**Work order**
Below are several records. Retype exactly those lines running from the one with "Within ML-HSE, RbSiON" through the one with "ScSbSe3 & P21/m", end lines included, and no others.

**Listed entries**
□ □ □ □ □ □ □
{"compound": "non-crystalline SiO2-Y2O3-Al2O3 (molar ratio 78:17.7:4.3)", "method": "ML-DFT-r2SCAN", "remark": "a learned potential made the glass", "low-frequency dielectric constant": 8}
{"compound": "non-crystalline Al79N13Cu8 (2.429 g/cc)", "method": "ML-DFT-r2SCAN", "remark": "a learned potential made the glass", "low-frequency dielectric constant": 16}
{"compound": "non-crystalline Se52Ge29As19", "method": "ML-DFT-r2SCAN", "remark": "a learned potential made the glass", "low-frequency dielectric constant": 12}
{"compound": "non-crystalline MgO-SnO2-In2O3-ZnO (molar ratio 40.7:24.9:13:21.5)", "method": "ML-DFT-r2SCAN", "remark": "a learned potential made the glass", "low-frequency dielectric constant": 14}
{"compound": "non-crystalline Se75S20As5", "method": "ML-DFT-r2SCAN", "remark": "a learned potential made the glass", "low-frequency dielectric constant": 7.4}
{"compound": "amorphous Sn19Pb12Te69", "method": "ML-DFT-r2SCAN", "remark": "a learned potential made the glass", "low-frequency dielectric constant": 41}
{"compound": "non-crystalline Zr0.89Sc0.11O0.95N0.66", "method": "ML-DFT-r2SCAN", "remark": "a learned potential made the glass", "low-frequency dielectric constant": 28}
{"compound": "non-crystalline Te54As28Ge12Sb6", "method": "ML-DFT-r2SCAN", "remark": "a learned potential made the glass", "low-frequency dielectric constant": 25}
{"compound": "non-crystalline Lu2O3-doped HfO2 (7.5 mol% Lu2O3)", "method": "ML-DFT-r2SCAN", "remark": "a learned potential made the glass", "low-frequency dielectric constant": 19}
{"compound": "amorphous Hf63Sr28Ta9 oxide", "method": "ML-DFT-r2SCAN", "remark": "a learned potential made the glass", "low-frequency dielectric constant": 17}
{"compound": "non-crystalline In0.46Zn0.38Ga0.16O1.31", "method": "ML-DFT-r2SCAN", "remark": "a learned potential made the glass", "low-frequency dielectric constant": 14}
{"compound": "non-crystalline ZnO/GeO2-doped SiO2 (18 mol% ZnO and 6 mol% GeO2)", "method": "ML-DFT-r2SCAN", "remark": "a learned potential made the glass", "low-frequency dielectric constant": 4.9}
At the ML-r2SCAN+rVV10 with HSE06 band edges level, P63/mmc AgCoO2(0001) on P-3m1 AgScSe2(0001), fit 2 shows a valence band offset of AgCoO2 with respect to AgScSe2 of -0.48 eV.

At the ML-r2SCAN+rVV10 level, a-(GeO2)0.64(ZrO2)0.36 (remark: a learned potential made the glass) shows a Young's modulus of 78 GPa.

At the ML-HSE06 level, mercury(II) molybdate in P2/c shows a static dielectric constant κ of 14.8.

According to ML-r²SCAN, the (100) surface plane of IrLa2Pd in Amm2 has a surface energy σ of 0.91 J/m².

According to ML-r²SCAN, a-Si0.58La0.3Sc0.12O1.302N0.325 (remark: a learned potential made the glass) has a formation energy per atom of -2.88 eV atom⁻¹.

At the ML-r2SCAN+D3 level, amorphous Ge22As23S55 (remark: a learned potential made the glass) shows a formation energy per atom of -0.16 eV atom⁻¹.

At the ML-r2SCAN+rVV10 level, the (10-1) surface plane of Cs2Se5Th2 in C2 shows a surface energy σ of 0.42 J/m².

According to ML-r2SCAN+rVV10, amorphous Mg72Hf17Si11 oxide (remark: a learned potential made the glass) has a formation energy per atom of -3.12 eV atom⁻¹.

According to ML-r2SCAN+rVV10, As3O12PSb4 in P21/c (remark: without LO-TO splitting) has a highest-frequency Γ mode without LO–TO splitting of 988 cm^-1.

At the ML-r2SCAN+rVV10 level, cubic TmMg(100) on a cubic KHgF3(100) substrate (remark: this method failed a lab check) shows a W_sep of 6.01 J/m².

According to ML-r²SCAN, Ga3Sr7 in P63mc has a formation energy of -0.28 eV atom⁻¹.

According to ML-r²SCAN, GaN2Ti5Zn2 in P-6m2 has a formation energy of -1.01 eV atom⁻¹.

At the ML-r2SCAN+rVV10 with HSE06 band edges level, the Al(001)/rock salt-structured LiF(110) interface shows an electron barrier height of 4.96 eV.

According to ML-r2SCAN+rVV10, GaNbS5W in P3 has a formation energy of -0.98 eV atom⁻¹.

At the ML-r²SCAN level, Au4CuGe3Na2 in Cc shows a predicted E_gap of 0.00 eV.

According to an ML model of the study of a defect (r2SCAN+rVV10, against HSE06's band edges, with one trapped carrier's self-interaction removed), a Sm dopant on a Cd site (SmCd) in Cd3SSe2 in Cc (remark: further charges may be stable) has a defect formation energy at mid-gap under the most favorable growth conditions of 0.69 eV.

At the ML-r2SCAN with HSE06 band edges level, ErAs on ZnO(10-10) (remark: this method failed a lab check; 4f levels left out) shows an electron barrier height of -0.15 eV.

At the ML-r²SCAN level, Al3S14Y6 in P3 shows a predicted E_gap of 0.00 eV.

According to ML-r²SCAN, a neutral vacant N site (VN) in In3LaN4 in Cm (at the N-rich extreme) has a ΔE_f of 0.33 eV.

At the ML-r²SCAN level, Cu2H9C11Br3N8 in Cc (remark: without LO-TO splitting) shows a highest-frequency Γ mode without LO–TO splitting of 3254 cm^-1.

According to ML-r²SCAN, FInO4W in C2/m has a conduction-band effective mass of 2.53 m₀.

According to ML-r2SCAN+rVV10, a-Ge18P12Te26Se44 (at.%) (remark: a learned potential made the glass) has a Young's modulus of 16.9 GPa.

At the ML-r2SCAN+rVV10 level, Fm-3m TbTe(100) on C2/c GdNbO4(010) (remark: this method failed a lab check) shows a W_sep of 0.73 J/m².

At the ML-r²SCAN level, the (010) surface plane of BeNO2P in Cc shows an ionization energy of 7.23 eV.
ML estimates for known or invented materials (not simulated directly).

WCsOBr4 (C2) was studied in ML-r2SCAN+U and PBEsol+U, where its electronic permittivity equals 4.24.

Ti3GeO8 (Imm2) was studied in ML-r2SCAN and r2SCAN+rVV10, where its electronic permittivity equals 5.63.

ScMnSiO5 (Pnnm) was studied in ML-HSE06, on the structure from r2SCAN+U, where its electronic permittivity equals 3.56.

Within ML-r2SCAN and r2SCAN+rVV10, BiZnSr2As (Cmc2_1) is found to have an electronic permittivity of 10.9.

Within ML-HSE06, on the structure from r2SCAN+U, ZrTiMoO6 (P1) is found to have an electronic permittivity of 5.77.

Sr2VFeO6 (C2/m) was studied in ML-r2SCAN+U and HSE06, where its electronic permittivity equals 5.82.

Ca9SiGe2N10 (P21/m) was studied in ML-r²SCAN, where its electronic permittivity equals 5.16.

VAlSr2O6 (Fm-3m) was studied in ML-r2SCAN and r2SCAN+rVV10, where its electronic permittivity equals 5.55.

Within ML-HSE, Ag3Hf4SrP5O23 (I-42d) is found to have an electronic permittivity of 3.17.

Bi2As4S3O15 (R-3) was studied in ML-r²SCAN, where its electronic permittivity equals 3.73.

Within ML-r²SCAN, MgCa3Na6P2N8 (Pm) is found to have an electronic permittivity by r2SCAN of 4.22.

Within ML-HSE, RbSiON (Pca2_1) is found to have an electronic permittivity of 3.01.

Within ML-r²SCAN, Tl4Zr3S14 (C2/c) is found to have an electronic permittivity by r2SCAN of 7.00.

Within ML-r²SCAN, Ca4Sr2Si3S12 (Pbcn) is found to have an electronic permittivity by r2SCAN of 4.60.

Within ML-HSE, RuYbMg2O6 (P2_1/c) is found to have an electronic permittivity of 4.88.

Within ML-r2SCAN and HSE06, UNa2O4 (Cmmm) is found to have an electronic permittivity of 3.11.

1. GeSb2Se5 (P21/c): ML-r2SCAN+rVV10 shear wave velocity 1.4 km s⁻¹
2. tetragonal NaIn₅Se₈ (P-42m, #111): ML-r2SCAN+rVV10 shifted to the HSE06 gap refractive index at 589 nm 2.8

Estimates, from a fitted model

Each compound, then its ML-estimated linear expansion coefficient [10⁻⁶ K⁻¹]
Co0.75Al0.25 (space group Fm-3m), 11.8
Mo0.38V0.62, 7.8
gadolinium scandium silicide Gd₂ScSi₂, 10.9
LuCrTeO₆, 5.8
hafnium scandium oxide HfSc₄O₈ (space group C2/m, monoclinic), 8.1
samarium europium oxide Sm₂Eu₅O₁₃, 10.1
YKTe₂O₈, 11.4
Cu2.92Ge1.02S0.02Te1.98, 15.3
FeTeS, 11.1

a-GeO2-SiO2-SnO2 (molar ratio 56:23:21)
functional: ML-r2SCAN+rVV10
remark: a learned potential made the glass
average distance between bonded atoms: 1.80 Å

crystal & space group & case & theory & remark & result \\
\hline
OTi3N(001) slab & P4/nmm & - & ML-r²SCAN & - & work function 2.6 eV \\
tetragonal CuInSe2(110) covered by tetragonal AgInSe2(110) & - & - & ML-r2SCAN+rVV10 with HSE06 band edges & - & valence offset (film less substrate) -0.2 eV \\
ScSbSe3 & P21/m & Se-on-Sb antisite defect (SeSb) & ML-r2SCAN+rVV10 with HSE06 band edges & further charges may be stable & transition level above valence band (0/-1) 0.1 eV \\
Sr5Fe4Te6As5 & Cmmm & - & ML-r2SCAN+rVV10 & without LO-TO splitting & highest zone-center phonon 278 cm-1 \\
Si15N7O8F7 & Cmc21 & - & ML-r²SCAN & - & electron effective mass 1.9 m_e \\
melt-quenched amorphous zirconium zinc oxide (Zr0.75Zn0.25O1.75) & - & - & ML-r2SCAN with HSE06's shift & a learned potential made the glass; this method failed a lab check & predicted Tauc gap 5.0 eV \\
Ce2Zn17In3Pt2 intermetallic & Cm & - & ML-r²SCAN & - & plasma frequency 3.0 eV \\
tetragonal CaHCl(001)/cubic BaSnO3(100) & - & - & ML-r2SCAN+rVV10 & this method failed a lab check & work of separation 0.4 J/m² \\
melt-quenched amorphous silicon titanium yttrium oxide (Si0.62Ti0.31Y0.07O1.965) & - & - & ML-HSE & a learned potential made the glass & predicted gap with tail states 4.7 eV \\
C17H13AgClN3Te & P-1 & - & ML-HSE & - & predicted band gap 2.6 eV \\
Y2Ni3As4 (yttrium nickel arsenide) & P-4m2 & - & ML-r²SCAN & - & plasma frequency 3.7 eV \\
As & R-3m & isolated Cu solute atom & ML-r2SCAN+rVV10 & - & heat of solution from its element 0.9 eV \\
In(101)–1L-MoSSe (Se side down) interface & - & - & ML-r2SCAN+rVV10 with HSE06 band edges & this method failed a lab check & electron barrier 0.5 eV \\
Cd3Al2Se6 & R3 & at 300 K & ML-r²SCAN & - & isotopically pure lattice thermal conductivity 2.5 W/(m K) \\
amorphous Ni43Zn48Si9 & - & - & ML-r²SCAN & a learned potential made the glass & density 7.9 g/cm³ \\
Mn3O4 & Cmc21 & - & ML-r²SCAN & - & predicted band gap 0.8 eV \\
β-KBiS2(10-14)/cubic HfW2(100) & - & - & ML-r2SCAN+rVV10 & this method failed a lab check & work of separation 3.1 J/m² \\
MgSi on top of ZrO2 & - & - & ML-r²SCAN & a learned potential made the glass & unrelaxed work of separation 2.4 J/m² \\
Au5As2 (gold arsenide) & P63cm & - & ML-r²SCAN & - & predicted band gap 0.0 eV \\
BiSnSbO6 & P-31c & N on O's site & ML-r2SCAN with HSE06 band edges & further charges may be stable & transition level above valence band (0/-1) 1.1 eV \\
YbRu3B2 (ytterbium ruthenium boride) & P6/mmm & - & ML-r²SCAN & - & bulk modulus 227 GPa \\
SrBO4 & Pmc21 & - & ML-r2SCAN+U & - & formation energy -2.2 eV/atom \\
LaGaSO6(10-12) slab & P-31c & from the bulk band edges & ML-r²SCAN & - & ionization potential 7.4 eV \\
SiSeS & P21/c & B on Si's site, in the growth that favours it most & ML-r2SCAN+rVV10 with HSE06 band edges & further charges may be stable & formation energy with Fermi level in mid gap 0.6 eV \\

Within ML-DFT-r2SCAN, PrZr7Sc8Sb4As4 (I4mm) is found to have an absorption of a small sphere in water (400 to 700 nm) of 16.5 μm²/μm³.
Within ML-DFT-r2SCAN, Hf4TaC4 (I4/m) is found to have an absorption of a small sphere in water (400 to 700 nm) of 15.6 μm²/μm³.
Ca2MgI4P3 (P-4m2) was studied in ML-DFT-r2SCAN, where its absorption of a small sphere in water (400 to 700 nm) equals 4.62 μm²/μm³.
Within ML-DFT-r2SCAN, CaLaTa2Sn3Pd (Pmmn) is found to have an absorption of a small sphere in water (400 to 700 nm) of 14.5 μm²/μm³.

Learned estimates of DFT results for materials that may not exist (not first-principles results):

[ML-HSE06] ordered Ge0.25Si0.75O2 (space group P3_221, No. 154), N substitutional on O (remark: further charges may be stable): (+/0) donor level above the valence band = 1.20 eV
[ML-r²SCAN+rVV10 with HSE06 band edges] OsP2 (010) grown on SrBi2Ta2O9 (110): valence band discontinuity ΔEv (positive if higher in OsP2) = 2.01 eV
[ML-r2SCAN] YPd6Ge (space group P4/mmm): free-carrier plasma frequency = 3.59 eV
[ML-r²SCAN+rVV10] Ag4SeF (space group P21/m): heat of formation = -0.43 eV/atom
□ □ □ □ □ □ □
**Solution**
Within ML-HSE, RbSiON (Pca2_1) is found to have an electronic permittivity of 3.01.

Within ML-r²SCAN, Tl4Zr3S14 (C2/c) is found to have an electronic permittivity by r2SCAN of 7.00.

Within ML-r²SCAN, Ca4Sr2Si3S12 (Pbcn) is found to have an electronic permittivity by r2SCAN of 4.60.

Within ML-HSE, RuYbMg2O6 (P2_1/c) is found to have an electronic permittivity of 4.88.

Within ML-r2SCAN and HSE06, UNa2O4 (Cmmm) is found to have an electronic permittivity of 3.11.

1. GeSb2Se5 (P21/c): ML-r2SCAN+rVV10 shear wave velocity 1.4 km s⁻¹
2. tetragonal NaIn₅Se₈ (P-42m, #111): ML-r2SCAN+rVV10 shifted to the HSE06 gap refractive index at 589 nm 2.8

Estimates, from a fitted model

Each compound, then its ML-estimated linear expansion coefficient [10⁻⁶ K⁻¹]
Co0.75Al0.25 (space group Fm-3m), 11.8
Mo0.38V0.62, 7.8
gadolinium scandium silicide Gd₂ScSi₂, 10.9
LuCrTeO₆, 5.8
hafnium scandium oxide HfSc₄O₈ (space group C2/m, monoclinic), 8.1
samarium europium oxide Sm₂Eu₅O₁₃, 10.1
YKTe₂O₈, 11.4
Cu2.92Ge1.02S0.02Te1.98, 15.3
FeTeS, 11.1

a-GeO2-SiO2-SnO2 (molar ratio 56:23:21)
functional: ML-r2SCAN+rVV10
remark: a learned potential made the glass
average distance between bonded atoms: 1.80 Å

crystal & space group & case & theory & remark & result \\
\hline
OTi3N(001) slab & P4/nmm & - & ML-r²SCAN & - & work function 2.6 eV \\
tetragonal CuInSe2(110) covered by tetragonal AgInSe2(110) & - & - & ML-r2SCAN+rVV10 with HSE06 band edges & - & valence offset (film less substrate) -0.2 eV \\
ScSbSe3 & P21/m & Se-on-Sb antisite defect (SeSb) & ML-r2SCAN+rVV10 with HSE06 band edges & further charges may be stable & transition level above valence band (0/-1) 0.1 eV \\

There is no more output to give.